* [WHAT YOU WILL DO] Reproduce the listing exactly, keeping every word as it is.
_ _ _ _ _
Co 7.742 0.92 5.293
Si 4.217 3.148 5.281
Si -0.159 3.15 5.296
Si -0.151 7.53 5.314
Si 4.235 7.536 5.302
Co -1.028 9.68 5.305
Co 3.353 9.683 5.308
Si -0.161 11.924 5.372
Si 4.234 11.93 5.373
Si 1.206 5.347 6.089
Si 5.609 5.335 6.074
Si 1.203 0.972 6.167
Si 5.598 0.97 6.151
Co 2.077 3.097 6.152
Co 6.475 3.098 6.153
Co -2.288 7.488 6.151
Co 2.075 7.506 6.166
Si -3.154 9.74 6.165
Si 1.214 9.751 6.175
Co -2.299 11.885 6.243
Co 2.088 11.889 6.24
Co -0.109 4.04 7.414
Co 4.293 4.029 7.386
Si 3.408 6.184 7.415
Co 4.295 8.417 7.44
Si 3.393 1.797 7.523
Si -0.973 6.172 7.505
Co -0.091 8.417 7.457
Co -4.486 12.827 7.527
Co -0.086 12.817 7.495
Si 7.794 1.82 7.582
Si -0.958 10.572 7.581
Si 3.415 10.583 7.555
Si 2.001 3.98 8.243
Si 6.456 4.004 8.275
Co 5.567 6.216 8.26
Co 1.137 6.255 8.313
Si -2.294 8.347 8.291
Si 2.041 8.369 8.318
Co 1.133 1.89 8.438
Co 5.574 1.856 8.356
Co -3.212 10.606 8.412
Co 1.16 10.632 8.424
Si -2.35 12.753 8.384
Si 2.053 12.775 8.401
Co 3.325 5.286 9.454
Co 3.354 9.681 9.631
Co 3.355 0.914 9.652
Si 4.232 3.181 9.674
Co -1.012 5.287 9.69
Si 4.243 7.47 9.66
Co -0.925 9.617 9.712
Co 7.737 0.97 9.815
Si 4.241 11.978 9.889
Si -0.109 7.465 9.97
Si -0.128 11.93 9.983
Si -0.133 3.171 10.197
Si 5.386 5.301 10.324
Si 1.265 5.281 10.358
Si -3.045 9.555 10.39
Si 5.502 1.071 10.5
Co 2.192 3.169 10.475
Co 6.331 3.237 10.483
Co -2.366 7.376 10.471
Co 2.174 7.381 10.456
Si 1.256 9.621 10.521
Si 1.278 0.998 10.558
Co -2.3 11.818 10.59
Co 2.049 11.937 10.617
O 4.352 9.691 11.461
Ti 2.916 5.317 12.416
Ti 4.384 2.661 12.456
Ti -0.033 5.328 12.513
Ti 4.356 7.956 12.511
Ti -0.016 10.614 12.538
Ti -4.41 13.129 12.508
Ti -1.489 13.203 12.515
Ti 7.297 2.633 12.571
Ti 1.415 2.661 12.61
Ti -1.484 8.019 12.562
Ti 1.438 8.011 12.617
Ti 2.928 10.567 12.585
Ti 5.893 5.342 12.657
Ti -2.988 10.636 12.71
Ti 1.478 13.143 12.695
N 4.379 4.433 13.629
N -0.02 1.765 13.735
N 2.917 1.808 13.674
N 5.829 1.806 13.731
N -1.445 4.389 13.691
N 1.447 4.464 13.665
N -0.02 7.073 13.685
N 2.905 7.078 13.691
N 5.829 7.12 13.718
N -1.488 9.742 13.732
N -0.025 12.339 13.726
N 1.447 9.743 13.778
N 2.921 12.301 13.797
N -2.933 12.363 13.763
N 4.356 9.697 13.877
Ti 1.453 0.933 14.928
Ti 4.359 0.943 14.94
Ti 5.824 3.546 14.891
Ti -0.025 3.583 14.929
Ti 2.931 3.576 14.857
Ti -1.469 6.189 14.908
Ti 1.456 6.186 14.866
Ti 4.356 6.186 14.887
Ti -0.032 8.831 14.936
Ti 7.306 0.927 14.954
Ti -2.918 8.821 14.97
Ti 2.901 8.821 14.972
Ti 1.434 11.437 14.965
Ti -1.45 11.46 14.955
Ti 4.357 11.475 15.006
N -0.007 5.333 16.149
N 2.914 5.324 16.13
N 5.827 5.324 16.149
N 1.464 2.699 16.152
N 4.37 2.692 16.151
N 7.287 2.693 16.159
N 4.367 7.943 16.183
N -1.473 7.951 16.191
N 1.438 7.956 16.19
N -2.924 10.581 16.228
N -0.016 10.577 16.226
N 2.9 10.573 16.226
N -4.389 13.217 16.207
N -1.46 13.203 16.198
N 1.439 13.205 16.215
Ti 0.008 1.819 17.404
Ti 2.914 1.827 17.418
Ti 5.824 1.813 17.423
Ti 1.443 4.438 17.356
Ti 4.39 4.436 17.402
Ti -1.482 4.464 17.406
Ti -0.004 7.079 17.416
Ti 2.904 7.084 17.426
Ti 5.817 7.072 17.43
Ti -2.931 12.326 17.434
Ti -1.465 9.724 17.491
Ti 1.433 9.718 17.491
Ti 4.373 9.705 17.472
Ti 0.004 12.329 17.507
Ti 2.902 12.353 17.475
_ _ _ _ _
* [EXERCISE SOLUTION]
Co 7.742 0.92 5.293
Si 4.217 3.148 5.281
Si -0.159 3.15 5.296
Si -0.151 7.53 5.314
Si 4.235 7.536 5.302
Co -1.028 9.68 5.305
Co 3.353 9.683 5.308
Si -0.161 11.924 5.372
Si 4.234 11.93 5.373
Si 1.206 5.347 6.089
Si 5.609 5.335 6.074
Si 1.203 0.972 6.167
Si 5.598 0.97 6.151
Co 2.077 3.097 6.152
Co 6.475 3.098 6.153
Co -2.288 7.488 6.151
Co 2.075 7.506 6.166
Si -3.154 9.74 6.165
Si 1.214 9.751 6.175
Co -2.299 11.885 6.243
Co 2.088 11.889 6.24
Co -0.109 4.04 7.414
Co 4.293 4.029 7.386
Si 3.408 6.184 7.415
Co 4.295 8.417 7.44
Si 3.393 1.797 7.523
Si -0.973 6.172 7.505
Co -0.091 8.417 7.457
Co -4.486 12.827 7.527
Co -0.086 12.817 7.495
Si 7.794 1.82 7.582
Si -0.958 10.572 7.581
Si 3.415 10.583 7.555
Si 2.001 3.98 8.243
Si 6.456 4.004 8.275
Co 5.567 6.216 8.26
Co 1.137 6.255 8.313
Si -2.294 8.347 8.291
Si 2.041 8.369 8.318
Co 1.133 1.89 8.438
Co 5.574 1.856 8.356
Co -3.212 10.606 8.412
Co 1.16 10.632 8.424
Si -2.35 12.753 8.384
Si 2.053 12.775 8.401
Co 3.325 5.286 9.454
Co 3.354 9.681 9.631
Co 3.355 0.914 9.652
Si 4.232 3.181 9.674
Co -1.012 5.287 9.69
Si 4.243 7.47 9.66
Co -0.925 9.617 9.712
Co 7.737 0.97 9.815
Si 4.241 11.978 9.889
Si -0.109 7.465 9.97
Si -0.128 11.93 9.983
Si -0.133 3.171 10.197
Si 5.386 5.301 10.324
Si 1.265 5.281 10.358
Si -3.045 9.555 10.39
Si 5.502 1.071 10.5
Co 2.192 3.169 10.475
Co 6.331 3.237 10.483
Co -2.366 7.376 10.471
Co 2.174 7.381 10.456
Si 1.256 9.621 10.521
Si 1.278 0.998 10.558
Co -2.3 11.818 10.59
Co 2.049 11.937 10.617
O 4.352 9.691 11.461
Ti 2.916 5.317 12.416
Ti 4.384 2.661 12.456
Ti -0.033 5.328 12.513
Ti 4.356 7.956 12.511
Ti -0.016 10.614 12.538
Ti -4.41 13.129 12.508
Ti -1.489 13.203 12.515
Ti 7.297 2.633 12.571
Ti 1.415 2.661 12.61
Ti -1.484 8.019 12.562
Ti 1.438 8.011 12.617
Ti 2.928 10.567 12.585
Ti 5.893 5.342 12.657
Ti -2.988 10.636 12.71
Ti 1.478 13.143 12.695
N 4.379 4.433 13.629
N -0.02 1.765 13.735
N 2.917 1.808 13.674
N 5.829 1.806 13.731
N -1.445 4.389 13.691
N 1.447 4.464 13.665
N -0.02 7.073 13.685
N 2.905 7.078 13.691
N 5.829 7.12 13.718
N -1.488 9.742 13.732
N -0.025 12.339 13.726
N 1.447 9.743 13.778
N 2.921 12.301 13.797
N -2.933 12.363 13.763
N 4.356 9.697 13.877
Ti 1.453 0.933 14.928
Ti 4.359 0.943 14.94
Ti 5.824 3.546 14.891
Ti -0.025 3.583 14.929
Ti 2.931 3.576 14.857
Ti -1.469 6.189 14.908
Ti 1.456 6.186 14.866
Ti 4.356 6.186 14.887
Ti -0.032 8.831 14.936
Ti 7.306 0.927 14.954
Ti -2.918 8.821 14.97
Ti 2.901 8.821 14.972
Ti 1.434 11.437 14.965
Ti -1.45 11.46 14.955
Ti 4.357 11.475 15.006
N -0.007 5.333 16.149
N 2.914 5.324 16.13
N 5.827 5.324 16.149
N 1.464 2.699 16.152
N 4.37 2.692 16.151
N 7.287 2.693 16.159
N 4.367 7.943 16.183
N -1.473 7.951 16.191
N 1.438 7.956 16.19
N -2.924 10.581 16.228
N -0.016 10.577 16.226
N 2.9 10.573 16.226
N -4.389 13.217 16.207
N -1.46 13.203 16.198
N 1.439 13.205 16.215
Ti 0.008 1.819 17.404
Ti 2.914 1.827 17.418
Ti 5.824 1.813 17.423
Ti 1.443 4.438 17.356
Ti 4.39 4.436 17.402
Ti -1.482 4.464 17.406
Ti -0.004 7.079 17.416
Ti 2.904 7.084 17.426
Ti 5.817 7.072 17.43
Ti -2.931 12.326 17.434
Ti -1.465 9.724 17.491
Ti 1.433 9.718 17.491
Ti 4.373 9.705 17.472
Ti 0.004 12.329 17.507
Ti 2.902 12.353 17.475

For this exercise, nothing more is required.